PROBLEM TO WORK ON:
Retype the material exactly, ending with the line containing "ZnHfAl; I4mm, #107;".
*** MATERIAL SHOWN ***
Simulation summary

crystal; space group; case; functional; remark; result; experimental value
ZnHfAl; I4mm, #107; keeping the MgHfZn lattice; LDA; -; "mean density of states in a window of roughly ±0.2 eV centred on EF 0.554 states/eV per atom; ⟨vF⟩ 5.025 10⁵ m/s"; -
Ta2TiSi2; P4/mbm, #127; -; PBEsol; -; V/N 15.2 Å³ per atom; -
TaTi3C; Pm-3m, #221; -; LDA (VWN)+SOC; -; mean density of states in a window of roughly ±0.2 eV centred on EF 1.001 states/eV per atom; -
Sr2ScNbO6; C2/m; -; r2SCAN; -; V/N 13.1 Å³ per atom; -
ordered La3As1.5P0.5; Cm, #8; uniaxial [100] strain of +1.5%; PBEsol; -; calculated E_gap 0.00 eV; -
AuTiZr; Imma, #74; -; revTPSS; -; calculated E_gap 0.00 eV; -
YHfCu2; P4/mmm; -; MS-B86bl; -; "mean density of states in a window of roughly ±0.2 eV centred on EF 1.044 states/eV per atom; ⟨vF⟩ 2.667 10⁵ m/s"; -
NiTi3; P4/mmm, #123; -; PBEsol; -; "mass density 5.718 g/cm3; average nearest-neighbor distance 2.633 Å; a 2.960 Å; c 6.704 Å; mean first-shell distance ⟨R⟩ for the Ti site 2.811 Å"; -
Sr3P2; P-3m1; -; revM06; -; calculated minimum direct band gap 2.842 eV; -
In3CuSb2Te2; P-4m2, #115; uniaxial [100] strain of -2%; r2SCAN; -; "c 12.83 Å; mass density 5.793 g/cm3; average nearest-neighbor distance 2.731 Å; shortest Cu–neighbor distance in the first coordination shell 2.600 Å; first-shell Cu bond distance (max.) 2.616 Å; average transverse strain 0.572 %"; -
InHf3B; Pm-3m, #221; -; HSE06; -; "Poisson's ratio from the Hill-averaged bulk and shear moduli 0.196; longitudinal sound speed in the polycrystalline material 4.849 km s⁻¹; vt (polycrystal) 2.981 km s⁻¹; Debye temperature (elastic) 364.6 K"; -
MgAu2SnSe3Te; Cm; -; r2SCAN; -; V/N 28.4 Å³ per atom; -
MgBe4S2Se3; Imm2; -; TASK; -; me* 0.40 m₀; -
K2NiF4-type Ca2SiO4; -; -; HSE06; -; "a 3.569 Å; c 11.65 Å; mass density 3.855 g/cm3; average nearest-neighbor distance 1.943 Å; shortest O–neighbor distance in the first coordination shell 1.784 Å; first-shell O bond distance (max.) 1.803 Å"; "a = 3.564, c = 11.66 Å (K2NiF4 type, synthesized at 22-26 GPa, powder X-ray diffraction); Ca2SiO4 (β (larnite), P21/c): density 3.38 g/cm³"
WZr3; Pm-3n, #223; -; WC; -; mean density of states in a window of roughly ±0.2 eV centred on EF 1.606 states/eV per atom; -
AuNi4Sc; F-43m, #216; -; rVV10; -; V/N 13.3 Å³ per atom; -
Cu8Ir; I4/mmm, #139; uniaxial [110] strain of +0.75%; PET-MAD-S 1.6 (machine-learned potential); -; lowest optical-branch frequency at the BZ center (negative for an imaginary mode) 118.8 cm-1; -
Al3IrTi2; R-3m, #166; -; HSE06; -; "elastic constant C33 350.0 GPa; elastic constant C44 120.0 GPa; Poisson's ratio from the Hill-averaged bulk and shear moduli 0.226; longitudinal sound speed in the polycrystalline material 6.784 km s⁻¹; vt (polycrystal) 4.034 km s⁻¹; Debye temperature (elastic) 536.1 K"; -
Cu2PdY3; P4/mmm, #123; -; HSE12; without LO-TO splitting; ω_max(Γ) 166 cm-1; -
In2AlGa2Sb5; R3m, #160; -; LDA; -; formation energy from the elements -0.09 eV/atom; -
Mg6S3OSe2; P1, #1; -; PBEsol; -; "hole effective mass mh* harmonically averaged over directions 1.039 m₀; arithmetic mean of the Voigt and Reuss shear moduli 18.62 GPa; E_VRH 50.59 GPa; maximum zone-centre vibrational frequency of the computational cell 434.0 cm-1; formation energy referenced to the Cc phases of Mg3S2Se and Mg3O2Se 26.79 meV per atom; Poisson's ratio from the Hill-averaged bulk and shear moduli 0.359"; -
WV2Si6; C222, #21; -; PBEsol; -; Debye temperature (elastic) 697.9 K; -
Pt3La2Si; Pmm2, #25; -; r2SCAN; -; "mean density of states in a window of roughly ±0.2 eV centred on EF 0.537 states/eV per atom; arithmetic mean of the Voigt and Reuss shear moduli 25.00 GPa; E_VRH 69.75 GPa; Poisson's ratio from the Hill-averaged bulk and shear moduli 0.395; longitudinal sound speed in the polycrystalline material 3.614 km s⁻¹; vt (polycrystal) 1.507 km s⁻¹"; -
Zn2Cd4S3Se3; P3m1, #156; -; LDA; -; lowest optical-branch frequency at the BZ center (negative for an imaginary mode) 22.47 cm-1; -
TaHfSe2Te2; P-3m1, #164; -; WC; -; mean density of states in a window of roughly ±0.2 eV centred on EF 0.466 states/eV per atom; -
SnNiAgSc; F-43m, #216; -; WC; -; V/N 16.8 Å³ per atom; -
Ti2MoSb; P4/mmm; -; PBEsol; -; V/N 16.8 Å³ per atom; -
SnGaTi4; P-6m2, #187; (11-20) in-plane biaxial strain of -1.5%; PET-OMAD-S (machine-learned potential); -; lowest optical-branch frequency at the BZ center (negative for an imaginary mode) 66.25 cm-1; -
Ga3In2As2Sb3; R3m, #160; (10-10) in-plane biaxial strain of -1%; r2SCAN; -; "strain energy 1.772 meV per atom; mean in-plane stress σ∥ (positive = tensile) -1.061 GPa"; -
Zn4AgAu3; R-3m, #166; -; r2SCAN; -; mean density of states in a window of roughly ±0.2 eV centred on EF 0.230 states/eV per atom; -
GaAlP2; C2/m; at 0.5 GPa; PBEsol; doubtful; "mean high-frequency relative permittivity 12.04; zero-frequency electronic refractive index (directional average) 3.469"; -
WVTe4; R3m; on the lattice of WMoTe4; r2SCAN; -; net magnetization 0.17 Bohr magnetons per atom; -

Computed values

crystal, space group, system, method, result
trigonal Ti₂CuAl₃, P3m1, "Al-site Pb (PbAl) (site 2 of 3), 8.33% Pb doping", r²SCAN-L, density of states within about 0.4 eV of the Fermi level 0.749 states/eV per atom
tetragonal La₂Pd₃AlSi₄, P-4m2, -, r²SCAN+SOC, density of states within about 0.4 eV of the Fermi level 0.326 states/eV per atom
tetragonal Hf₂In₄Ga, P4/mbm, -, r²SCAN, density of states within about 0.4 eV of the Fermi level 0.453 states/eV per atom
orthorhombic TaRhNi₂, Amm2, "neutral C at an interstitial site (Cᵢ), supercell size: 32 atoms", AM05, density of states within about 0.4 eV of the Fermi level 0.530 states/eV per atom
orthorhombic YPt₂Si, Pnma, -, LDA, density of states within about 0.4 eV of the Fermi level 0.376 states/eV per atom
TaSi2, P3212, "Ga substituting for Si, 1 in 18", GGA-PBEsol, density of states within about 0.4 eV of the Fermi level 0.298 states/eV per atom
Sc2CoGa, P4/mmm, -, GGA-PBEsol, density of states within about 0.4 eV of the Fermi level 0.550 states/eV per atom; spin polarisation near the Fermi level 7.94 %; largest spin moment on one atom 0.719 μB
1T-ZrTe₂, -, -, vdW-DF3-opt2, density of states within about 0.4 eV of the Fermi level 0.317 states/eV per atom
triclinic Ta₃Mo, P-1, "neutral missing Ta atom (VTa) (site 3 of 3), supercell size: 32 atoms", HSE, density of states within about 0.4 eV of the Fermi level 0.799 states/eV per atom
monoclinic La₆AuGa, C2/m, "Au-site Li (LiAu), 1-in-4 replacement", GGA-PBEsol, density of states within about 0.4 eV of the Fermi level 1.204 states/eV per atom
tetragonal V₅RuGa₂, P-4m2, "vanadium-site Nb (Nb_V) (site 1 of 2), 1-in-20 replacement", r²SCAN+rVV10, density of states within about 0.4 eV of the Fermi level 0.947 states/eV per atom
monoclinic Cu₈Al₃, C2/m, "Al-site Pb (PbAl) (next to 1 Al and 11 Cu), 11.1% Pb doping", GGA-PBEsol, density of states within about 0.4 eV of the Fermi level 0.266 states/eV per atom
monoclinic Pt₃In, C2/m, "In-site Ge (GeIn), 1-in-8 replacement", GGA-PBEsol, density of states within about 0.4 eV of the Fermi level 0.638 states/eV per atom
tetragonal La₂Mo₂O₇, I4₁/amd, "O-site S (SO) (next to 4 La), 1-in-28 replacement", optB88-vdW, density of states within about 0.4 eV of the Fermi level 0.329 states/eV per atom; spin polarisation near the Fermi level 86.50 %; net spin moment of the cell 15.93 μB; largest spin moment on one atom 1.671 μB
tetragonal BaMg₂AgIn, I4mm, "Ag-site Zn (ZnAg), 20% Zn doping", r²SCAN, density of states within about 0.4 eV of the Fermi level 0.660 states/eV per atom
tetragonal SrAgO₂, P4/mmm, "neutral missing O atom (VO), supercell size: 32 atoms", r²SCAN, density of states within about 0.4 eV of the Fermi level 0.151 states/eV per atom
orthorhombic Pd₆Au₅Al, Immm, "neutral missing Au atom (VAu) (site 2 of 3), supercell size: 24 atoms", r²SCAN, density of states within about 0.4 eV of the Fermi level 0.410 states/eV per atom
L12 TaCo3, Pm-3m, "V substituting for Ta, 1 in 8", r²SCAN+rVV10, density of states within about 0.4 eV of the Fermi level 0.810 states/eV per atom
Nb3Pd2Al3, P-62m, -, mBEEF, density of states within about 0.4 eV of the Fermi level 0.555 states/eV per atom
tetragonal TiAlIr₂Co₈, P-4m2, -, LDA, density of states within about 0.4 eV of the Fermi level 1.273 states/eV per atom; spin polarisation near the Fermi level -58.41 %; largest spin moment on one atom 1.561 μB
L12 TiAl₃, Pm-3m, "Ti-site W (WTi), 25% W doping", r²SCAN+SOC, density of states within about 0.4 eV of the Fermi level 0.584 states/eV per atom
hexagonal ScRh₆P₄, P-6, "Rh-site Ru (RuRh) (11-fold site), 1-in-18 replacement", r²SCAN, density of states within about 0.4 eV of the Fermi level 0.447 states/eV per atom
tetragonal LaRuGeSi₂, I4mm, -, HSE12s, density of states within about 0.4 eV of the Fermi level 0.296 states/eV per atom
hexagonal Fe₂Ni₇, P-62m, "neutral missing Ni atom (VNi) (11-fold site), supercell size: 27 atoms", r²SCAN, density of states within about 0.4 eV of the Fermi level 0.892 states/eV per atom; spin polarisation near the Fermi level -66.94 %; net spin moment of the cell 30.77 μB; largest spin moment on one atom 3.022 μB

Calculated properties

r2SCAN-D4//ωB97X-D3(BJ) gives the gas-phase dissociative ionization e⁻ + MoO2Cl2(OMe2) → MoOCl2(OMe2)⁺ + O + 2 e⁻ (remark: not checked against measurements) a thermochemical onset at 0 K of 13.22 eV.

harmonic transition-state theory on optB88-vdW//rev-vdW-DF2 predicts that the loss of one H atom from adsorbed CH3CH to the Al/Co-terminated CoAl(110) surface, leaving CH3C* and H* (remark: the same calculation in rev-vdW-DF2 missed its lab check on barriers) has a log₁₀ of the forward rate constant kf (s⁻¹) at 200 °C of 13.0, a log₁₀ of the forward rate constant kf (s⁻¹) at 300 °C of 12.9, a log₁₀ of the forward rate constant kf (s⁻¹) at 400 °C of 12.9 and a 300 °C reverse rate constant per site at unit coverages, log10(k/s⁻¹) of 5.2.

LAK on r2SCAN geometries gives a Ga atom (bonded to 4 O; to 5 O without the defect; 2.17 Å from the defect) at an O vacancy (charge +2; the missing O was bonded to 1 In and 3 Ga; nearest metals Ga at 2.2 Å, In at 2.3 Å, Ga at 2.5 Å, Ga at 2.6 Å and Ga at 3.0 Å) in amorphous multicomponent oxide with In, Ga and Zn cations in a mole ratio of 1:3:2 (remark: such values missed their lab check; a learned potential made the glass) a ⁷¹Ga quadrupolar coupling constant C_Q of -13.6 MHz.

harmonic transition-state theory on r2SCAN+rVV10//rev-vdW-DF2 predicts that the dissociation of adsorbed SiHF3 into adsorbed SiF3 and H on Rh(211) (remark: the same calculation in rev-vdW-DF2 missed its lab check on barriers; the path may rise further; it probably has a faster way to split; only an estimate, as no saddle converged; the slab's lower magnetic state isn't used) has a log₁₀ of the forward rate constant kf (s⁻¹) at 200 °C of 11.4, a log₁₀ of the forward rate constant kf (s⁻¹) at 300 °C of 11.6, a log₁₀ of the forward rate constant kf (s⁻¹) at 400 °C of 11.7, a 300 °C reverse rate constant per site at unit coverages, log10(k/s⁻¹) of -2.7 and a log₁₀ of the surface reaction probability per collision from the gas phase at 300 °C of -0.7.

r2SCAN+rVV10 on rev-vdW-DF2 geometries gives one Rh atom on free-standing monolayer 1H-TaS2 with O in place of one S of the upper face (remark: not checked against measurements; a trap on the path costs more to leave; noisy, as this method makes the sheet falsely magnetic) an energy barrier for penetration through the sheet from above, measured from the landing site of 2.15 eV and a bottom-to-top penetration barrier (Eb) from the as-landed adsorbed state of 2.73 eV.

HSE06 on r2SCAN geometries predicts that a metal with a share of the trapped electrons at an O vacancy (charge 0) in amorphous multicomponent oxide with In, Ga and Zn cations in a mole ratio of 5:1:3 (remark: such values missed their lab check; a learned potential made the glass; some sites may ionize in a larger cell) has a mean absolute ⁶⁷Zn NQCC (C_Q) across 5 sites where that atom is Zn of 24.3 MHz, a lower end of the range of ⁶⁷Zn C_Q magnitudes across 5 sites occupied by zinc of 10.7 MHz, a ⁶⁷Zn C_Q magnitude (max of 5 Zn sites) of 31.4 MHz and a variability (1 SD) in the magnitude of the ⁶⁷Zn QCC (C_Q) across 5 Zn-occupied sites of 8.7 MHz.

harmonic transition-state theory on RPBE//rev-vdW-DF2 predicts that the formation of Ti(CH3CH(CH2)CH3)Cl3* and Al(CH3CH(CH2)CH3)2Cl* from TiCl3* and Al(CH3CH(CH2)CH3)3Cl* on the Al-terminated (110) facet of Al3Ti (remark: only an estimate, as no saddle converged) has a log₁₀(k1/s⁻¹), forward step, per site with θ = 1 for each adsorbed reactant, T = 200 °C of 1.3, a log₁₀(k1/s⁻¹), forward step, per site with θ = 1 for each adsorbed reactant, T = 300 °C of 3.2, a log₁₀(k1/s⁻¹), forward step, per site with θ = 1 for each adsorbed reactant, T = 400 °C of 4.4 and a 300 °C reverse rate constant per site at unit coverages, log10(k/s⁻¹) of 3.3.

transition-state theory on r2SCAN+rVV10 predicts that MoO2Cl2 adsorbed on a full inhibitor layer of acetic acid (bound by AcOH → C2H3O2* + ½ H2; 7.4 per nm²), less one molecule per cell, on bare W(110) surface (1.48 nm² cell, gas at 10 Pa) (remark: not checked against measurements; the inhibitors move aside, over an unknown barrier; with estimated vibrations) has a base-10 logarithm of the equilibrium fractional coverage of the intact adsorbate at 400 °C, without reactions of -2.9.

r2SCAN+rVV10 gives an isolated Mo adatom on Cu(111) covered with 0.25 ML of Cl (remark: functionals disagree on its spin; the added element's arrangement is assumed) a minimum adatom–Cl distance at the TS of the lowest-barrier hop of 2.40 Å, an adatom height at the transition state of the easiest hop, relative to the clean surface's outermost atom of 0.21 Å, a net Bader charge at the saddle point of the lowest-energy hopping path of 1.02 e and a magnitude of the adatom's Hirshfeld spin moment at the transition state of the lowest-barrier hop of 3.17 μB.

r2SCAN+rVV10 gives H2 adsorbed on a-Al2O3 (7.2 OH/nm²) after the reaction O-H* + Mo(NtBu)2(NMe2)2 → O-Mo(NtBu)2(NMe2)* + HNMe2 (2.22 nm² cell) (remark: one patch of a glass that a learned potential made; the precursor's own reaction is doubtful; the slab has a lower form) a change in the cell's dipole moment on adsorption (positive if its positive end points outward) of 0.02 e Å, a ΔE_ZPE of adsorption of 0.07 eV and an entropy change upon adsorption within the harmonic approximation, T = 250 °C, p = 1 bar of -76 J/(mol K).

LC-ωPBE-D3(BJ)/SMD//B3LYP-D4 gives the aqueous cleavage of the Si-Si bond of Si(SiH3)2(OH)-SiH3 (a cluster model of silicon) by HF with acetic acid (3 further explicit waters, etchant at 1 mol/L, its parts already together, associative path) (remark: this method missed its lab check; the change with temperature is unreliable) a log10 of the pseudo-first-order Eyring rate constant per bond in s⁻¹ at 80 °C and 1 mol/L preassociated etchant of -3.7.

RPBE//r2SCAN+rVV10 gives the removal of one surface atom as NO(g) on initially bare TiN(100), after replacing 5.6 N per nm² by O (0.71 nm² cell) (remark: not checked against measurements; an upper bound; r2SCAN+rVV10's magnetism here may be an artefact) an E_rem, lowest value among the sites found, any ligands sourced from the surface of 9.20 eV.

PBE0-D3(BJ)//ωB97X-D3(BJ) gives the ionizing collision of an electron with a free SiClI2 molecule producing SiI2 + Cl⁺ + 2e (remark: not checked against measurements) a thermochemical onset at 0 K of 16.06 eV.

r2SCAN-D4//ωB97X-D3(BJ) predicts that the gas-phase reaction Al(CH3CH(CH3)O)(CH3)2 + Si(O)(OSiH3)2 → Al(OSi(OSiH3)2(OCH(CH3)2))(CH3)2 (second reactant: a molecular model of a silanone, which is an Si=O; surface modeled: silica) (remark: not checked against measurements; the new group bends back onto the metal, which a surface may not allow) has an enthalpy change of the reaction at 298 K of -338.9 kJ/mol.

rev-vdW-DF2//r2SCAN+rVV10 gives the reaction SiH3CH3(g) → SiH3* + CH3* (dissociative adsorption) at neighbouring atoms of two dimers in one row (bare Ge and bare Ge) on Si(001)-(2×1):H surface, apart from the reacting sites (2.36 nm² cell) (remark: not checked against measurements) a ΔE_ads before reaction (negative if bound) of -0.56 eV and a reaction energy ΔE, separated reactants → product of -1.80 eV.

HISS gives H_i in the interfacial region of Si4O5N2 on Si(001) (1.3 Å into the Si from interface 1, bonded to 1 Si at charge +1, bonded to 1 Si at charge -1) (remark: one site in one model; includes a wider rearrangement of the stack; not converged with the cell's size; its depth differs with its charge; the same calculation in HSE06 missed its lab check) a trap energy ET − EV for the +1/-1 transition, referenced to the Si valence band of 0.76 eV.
*** End of MATERIAL SHOWN ***
SOLUTION FOR THIS TASK:
Simulation summary

crystal; space group; case; functional; remark; result; experimental value
ZnHfAl; I4mm, #107; keeping the MgHfZn lattice; LDA; -; "mean density of states in a window of roughly ±0.2 eV centred on EF 0.554 states/eV per atom; ⟨vF⟩ 5.025 10⁵ m/s"; -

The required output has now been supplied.